■ TASK INSTRUCTIONS ■
Top to bottom, give the entries again exactly as written.

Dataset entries
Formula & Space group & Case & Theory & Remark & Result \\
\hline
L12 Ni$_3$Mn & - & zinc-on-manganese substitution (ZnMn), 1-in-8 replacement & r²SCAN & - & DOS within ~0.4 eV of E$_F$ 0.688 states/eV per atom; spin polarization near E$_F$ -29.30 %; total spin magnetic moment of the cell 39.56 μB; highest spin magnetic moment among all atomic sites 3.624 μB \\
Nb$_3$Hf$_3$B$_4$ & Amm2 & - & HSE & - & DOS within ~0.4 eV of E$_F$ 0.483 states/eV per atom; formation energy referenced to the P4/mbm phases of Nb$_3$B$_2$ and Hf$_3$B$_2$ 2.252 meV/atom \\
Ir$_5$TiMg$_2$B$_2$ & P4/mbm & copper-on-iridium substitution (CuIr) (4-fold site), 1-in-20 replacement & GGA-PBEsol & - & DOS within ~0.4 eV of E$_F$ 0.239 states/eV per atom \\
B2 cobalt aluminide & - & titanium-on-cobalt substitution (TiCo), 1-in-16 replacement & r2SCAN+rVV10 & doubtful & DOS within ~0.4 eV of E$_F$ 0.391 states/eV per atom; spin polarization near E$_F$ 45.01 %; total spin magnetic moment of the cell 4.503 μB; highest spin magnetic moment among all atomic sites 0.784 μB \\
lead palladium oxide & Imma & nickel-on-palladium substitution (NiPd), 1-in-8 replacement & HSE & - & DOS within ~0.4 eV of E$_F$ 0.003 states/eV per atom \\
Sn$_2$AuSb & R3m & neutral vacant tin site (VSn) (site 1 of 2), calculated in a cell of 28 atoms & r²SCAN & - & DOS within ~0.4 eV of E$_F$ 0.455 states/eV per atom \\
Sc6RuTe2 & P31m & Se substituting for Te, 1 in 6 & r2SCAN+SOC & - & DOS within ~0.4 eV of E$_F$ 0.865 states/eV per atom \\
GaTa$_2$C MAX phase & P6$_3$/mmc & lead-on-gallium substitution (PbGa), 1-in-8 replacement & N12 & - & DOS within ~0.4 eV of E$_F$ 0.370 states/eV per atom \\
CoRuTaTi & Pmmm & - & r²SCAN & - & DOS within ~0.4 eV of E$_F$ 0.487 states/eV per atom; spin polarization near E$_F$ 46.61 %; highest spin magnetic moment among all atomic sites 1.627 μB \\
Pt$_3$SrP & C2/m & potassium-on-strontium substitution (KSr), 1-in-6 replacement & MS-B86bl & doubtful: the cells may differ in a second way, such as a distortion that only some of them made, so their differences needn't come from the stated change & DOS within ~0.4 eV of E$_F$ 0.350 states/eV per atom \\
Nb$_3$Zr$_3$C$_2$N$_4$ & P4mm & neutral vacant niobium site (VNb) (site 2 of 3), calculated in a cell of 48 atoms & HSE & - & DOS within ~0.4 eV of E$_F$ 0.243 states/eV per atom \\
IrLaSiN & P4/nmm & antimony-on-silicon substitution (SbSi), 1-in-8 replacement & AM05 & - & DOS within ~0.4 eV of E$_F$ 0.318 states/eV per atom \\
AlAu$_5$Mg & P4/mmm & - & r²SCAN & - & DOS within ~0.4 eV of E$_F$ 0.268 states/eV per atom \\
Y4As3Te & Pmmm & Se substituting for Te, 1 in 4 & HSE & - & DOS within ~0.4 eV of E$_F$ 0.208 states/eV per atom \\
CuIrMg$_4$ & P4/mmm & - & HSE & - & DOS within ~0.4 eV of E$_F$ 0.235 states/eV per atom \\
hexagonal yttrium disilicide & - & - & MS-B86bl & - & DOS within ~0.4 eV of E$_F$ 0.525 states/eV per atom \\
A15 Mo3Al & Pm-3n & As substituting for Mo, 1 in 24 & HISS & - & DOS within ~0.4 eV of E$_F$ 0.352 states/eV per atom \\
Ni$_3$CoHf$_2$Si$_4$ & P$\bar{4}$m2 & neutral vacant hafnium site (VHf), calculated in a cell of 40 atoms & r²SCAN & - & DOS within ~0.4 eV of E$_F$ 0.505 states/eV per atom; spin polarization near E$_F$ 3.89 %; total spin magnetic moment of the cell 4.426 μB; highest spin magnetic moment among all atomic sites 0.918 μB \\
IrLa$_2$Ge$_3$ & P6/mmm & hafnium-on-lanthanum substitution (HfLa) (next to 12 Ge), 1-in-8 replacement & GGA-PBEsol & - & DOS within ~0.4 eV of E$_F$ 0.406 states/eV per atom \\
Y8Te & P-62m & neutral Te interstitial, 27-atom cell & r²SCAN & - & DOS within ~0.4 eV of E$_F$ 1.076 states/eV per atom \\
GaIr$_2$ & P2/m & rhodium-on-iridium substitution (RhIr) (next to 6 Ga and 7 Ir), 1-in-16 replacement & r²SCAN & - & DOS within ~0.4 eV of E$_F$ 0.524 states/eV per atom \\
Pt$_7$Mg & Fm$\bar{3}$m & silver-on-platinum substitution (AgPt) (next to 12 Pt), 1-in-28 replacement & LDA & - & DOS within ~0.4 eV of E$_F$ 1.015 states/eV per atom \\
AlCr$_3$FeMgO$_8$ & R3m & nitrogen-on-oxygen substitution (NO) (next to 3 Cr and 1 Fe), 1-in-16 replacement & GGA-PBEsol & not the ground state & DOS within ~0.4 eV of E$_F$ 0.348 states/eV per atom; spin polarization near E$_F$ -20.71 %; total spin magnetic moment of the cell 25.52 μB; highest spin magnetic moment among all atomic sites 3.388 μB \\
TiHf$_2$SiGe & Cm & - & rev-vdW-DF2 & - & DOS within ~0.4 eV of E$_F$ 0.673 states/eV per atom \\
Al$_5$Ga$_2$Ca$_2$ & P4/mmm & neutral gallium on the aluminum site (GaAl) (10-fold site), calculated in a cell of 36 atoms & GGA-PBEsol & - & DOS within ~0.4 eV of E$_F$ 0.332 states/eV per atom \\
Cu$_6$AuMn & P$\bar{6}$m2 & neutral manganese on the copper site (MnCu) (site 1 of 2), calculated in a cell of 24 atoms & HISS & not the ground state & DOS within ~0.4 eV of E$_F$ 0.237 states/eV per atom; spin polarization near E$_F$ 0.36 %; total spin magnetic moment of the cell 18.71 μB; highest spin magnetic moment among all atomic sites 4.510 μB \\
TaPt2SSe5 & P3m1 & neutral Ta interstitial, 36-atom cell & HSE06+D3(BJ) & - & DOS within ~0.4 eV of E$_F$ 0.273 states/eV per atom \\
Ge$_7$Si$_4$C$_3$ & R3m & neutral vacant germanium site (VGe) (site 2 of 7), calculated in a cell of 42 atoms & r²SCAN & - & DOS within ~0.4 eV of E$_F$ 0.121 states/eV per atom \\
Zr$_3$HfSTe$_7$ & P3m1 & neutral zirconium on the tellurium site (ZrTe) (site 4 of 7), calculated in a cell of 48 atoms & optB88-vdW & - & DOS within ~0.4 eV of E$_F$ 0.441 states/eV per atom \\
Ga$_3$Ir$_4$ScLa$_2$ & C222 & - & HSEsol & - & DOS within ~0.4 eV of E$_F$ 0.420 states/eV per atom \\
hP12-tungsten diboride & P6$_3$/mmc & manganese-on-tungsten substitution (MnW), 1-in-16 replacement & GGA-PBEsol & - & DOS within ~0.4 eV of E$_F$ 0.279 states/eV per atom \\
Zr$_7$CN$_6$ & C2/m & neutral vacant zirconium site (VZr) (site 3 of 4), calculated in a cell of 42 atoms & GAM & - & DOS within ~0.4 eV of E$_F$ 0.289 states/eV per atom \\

■ RESULT OF THE EXERCISE ■
Formula & Space group & Case & Theory & Remark & Result \\
\hline
L12 Ni$_3$Mn & - & zinc-on-manganese substitution (ZnMn), 1-in-8 replacement & r²SCAN & - & DOS within ~0.4 eV of E$_F$ 0.688 states/eV per atom; spin polarization near E$_F$ -29.30 %; total spin magnetic moment of the cell 39.56 μB; highest spin magnetic moment among all atomic sites 3.624 μB \\
Nb$_3$Hf$_3$B$_4$ & Amm2 & - & HSE & - & DOS within ~0.4 eV of E$_F$ 0.483 states/eV per atom; formation energy referenced to the P4/mbm phases of Nb$_3$B$_2$ and Hf$_3$B$_2$ 2.252 meV/atom \\
Ir$_5$TiMg$_2$B$_2$ & P4/mbm & copper-on-iridium substitution (CuIr) (4-fold site), 1-in-20 replacement & GGA-PBEsol & - & DOS within ~0.4 eV of E$_F$ 0.239 states/eV per atom \\
B2 cobalt aluminide & - & titanium-on-cobalt substitution (TiCo), 1-in-16 replacement & r2SCAN+rVV10 & doubtful & DOS within ~0.4 eV of E$_F$ 0.391 states/eV per atom; spin polarization near E$_F$ 45.01 %; total spin magnetic moment of the cell 4.503 μB; highest spin magnetic moment among all atomic sites 0.784 μB \\
lead palladium oxide & Imma & nickel-on-palladium substitution (NiPd), 1-in-8 replacement & HSE & - & DOS within ~0.4 eV of E$_F$ 0.003 states/eV per atom \\
Sn$_2$AuSb & R3m & neutral vacant tin site (VSn) (site 1 of 2), calculated in a cell of 28 atoms & r²SCAN & - & DOS within ~0.4 eV of E$_F$ 0.455 states/eV per atom \\
Sc6RuTe2 & P31m & Se substituting for Te, 1 in 6 & r2SCAN+SOC & - & DOS within ~0.4 eV of E$_F$ 0.865 states/eV per atom \\
GaTa$_2$C MAX phase & P6$_3$/mmc & lead-on-gallium substitution (PbGa), 1-in-8 replacement & N12 & - & DOS within ~0.4 eV of E$_F$ 0.370 states/eV per atom \\
CoRuTaTi & Pmmm & - & r²SCAN & - & DOS within ~0.4 eV of E$_F$ 0.487 states/eV per atom; spin polarization near E$_F$ 46.61 %; highest spin magnetic moment among all atomic sites 1.627 μB \\
Pt$_3$SrP & C2/m & potassium-on-strontium substitution (KSr), 1-in-6 replacement & MS-B86bl & doubtful: the cells may differ in a second way, such as a distortion that only some of them made, so their differences needn't come from the stated change & DOS within ~0.4 eV of E$_F$ 0.350 states/eV per atom \\
Nb$_3$Zr$_3$C$_2$N$_4$ & P4mm & neutral vacant niobium site (VNb) (site 2 of 3), calculated in a cell of 48 atoms & HSE & - & DOS within ~0.4 eV of E$_F$ 0.243 states/eV per atom \\
IrLaSiN & P4/nmm & antimony-on-silicon substitution (SbSi), 1-in-8 replacement & AM05 & - & DOS within ~0.4 eV of E$_F$ 0.318 states/eV per atom \\
AlAu$_5$Mg & P4/mmm & - & r²SCAN & - & DOS within ~0.4 eV of E$_F$ 0.268 states/eV per atom \\
Y4As3Te & Pmmm & Se substituting for Te, 1 in 4 & HSE & - & DOS within ~0.4 eV of E$_F$ 0.208 states/eV per atom \\
CuIrMg$_4$ & P4/mmm & - & HSE & - & DOS within ~0.4 eV of E$_F$ 0.235 states/eV per atom \\
hexagonal yttrium disilicide & - & - & MS-B86bl & - & DOS within ~0.4 eV of E$_F$ 0.525 states/eV per atom \\
A15 Mo3Al & Pm-3n & As substituting for Mo, 1 in 24 & HISS & - & DOS within ~0.4 eV of E$_F$ 0.352 states/eV per atom \\
Ni$_3$CoHf$_2$Si$_4$ & P$\bar{4}$m2 & neutral vacant hafnium site (VHf), calculated in a cell of 40 atoms & r²SCAN & - & DOS within ~0.4 eV of E$_F$ 0.505 states/eV per atom; spin polarization near E$_F$ 3.89 %; total spin magnetic moment of the cell 4.426 μB; highest spin magnetic moment among all atomic sites 0.918 μB \\
IrLa$_2$Ge$_3$ & P6/mmm & hafnium-on-lanthanum substitution (HfLa) (next to 12 Ge), 1-in-8 replacement & GGA-PBEsol & - & DOS within ~0.4 eV of E$_F$ 0.406 states/eV per atom \\
Y8Te & P-62m & neutral Te interstitial, 27-atom cell & r²SCAN & - & DOS within ~0.4 eV of E$_F$ 1.076 states/eV per atom \\
GaIr$_2$ & P2/m & rhodium-on-iridium substitution (RhIr) (next to 6 Ga and 7 Ir), 1-in-16 replacement & r²SCAN & - & DOS within ~0.4 eV of E$_F$ 0.524 states/eV per atom \\
Pt$_7$Mg & Fm$\bar{3}$m & silver-on-platinum substitution (AgPt) (next to 12 Pt), 1-in-28 replacement & LDA & - & DOS within ~0.4 eV of E$_F$ 1.015 states/eV per atom \\
AlCr$_3$FeMgO$_8$ & R3m & nitrogen-on-oxygen substitution (NO) (next to 3 Cr and 1 Fe), 1-in-16 replacement & GGA-PBEsol & not the ground state & DOS within ~0.4 eV of E$_F$ 0.348 states/eV per atom; spin polarization near E$_F$ -20.71 %; total spin magnetic moment of the cell 25.52 μB; highest spin magnetic moment among all atomic sites 3.388 μB \\
TiHf$_2$SiGe & Cm & - & rev-vdW-DF2 & - & DOS within ~0.4 eV of E$_F$ 0.673 states/eV per atom \\
Al$_5$Ga$_2$Ca$_2$ & P4/mmm & neutral gallium on the aluminum site (GaAl) (10-fold site), calculated in a cell of 36 atoms & GGA-PBEsol & - & DOS within ~0.4 eV of E$_F$ 0.332 states/eV per atom \\
Cu$_6$AuMn & P$\bar{6}$m2 & neutral manganese on the copper site (MnCu) (site 1 of 2), calculated in a cell of 24 atoms & HISS & not the ground state & DOS within ~0.4 eV of E$_F$ 0.237 states/eV per atom; spin polarization near E$_F$ 0.36 %; total spin magnetic moment of the cell 18.71 μB; highest spin magnetic moment among all atomic sites 4.510 μB \\
TaPt2SSe5 & P3m1 & neutral Ta interstitial, 36-atom cell & HSE06+D3(BJ) & - & DOS within ~0.4 eV of E$_F$ 0.273 states/eV per atom \\
Ge$_7$Si$_4$C$_3$ & R3m & neutral vacant germanium site (VGe) (site 2 of 7), calculated in a cell of 42 atoms & r²SCAN & - & DOS within ~0.4 eV of E$_F$ 0.121 states/eV per atom \\
Zr$_3$HfSTe$_7$ & P3m1 & neutral zirconium on the tellurium site (ZrTe) (site 4 of 7), calculated in a cell of 48 atoms & optB88-vdW & - & DOS within ~0.4 eV of E$_F$ 0.441 states/eV per atom \\
Ga$_3$Ir$_4$ScLa$_2$ & C222 & - & HSEsol & - & DOS within ~0.4 eV of E$_F$ 0.420 states/eV per atom \\
hP12-tungsten diboride & P6$_3$/mmc & manganese-on-tungsten substitution (MnW), 1-in-16 replacement & GGA-PBEsol & - & DOS within ~0.4 eV of E$_F$ 0.279 states/eV per atom \\
Zr$_7$CN$_6$ & C2/m & neutral vacant zirconium site (VZr) (site 3 of 4), calculated in a cell of 42 atoms & GAM & - & DOS within ~0.4 eV of E$_F$ 0.289 states/eV per atom \\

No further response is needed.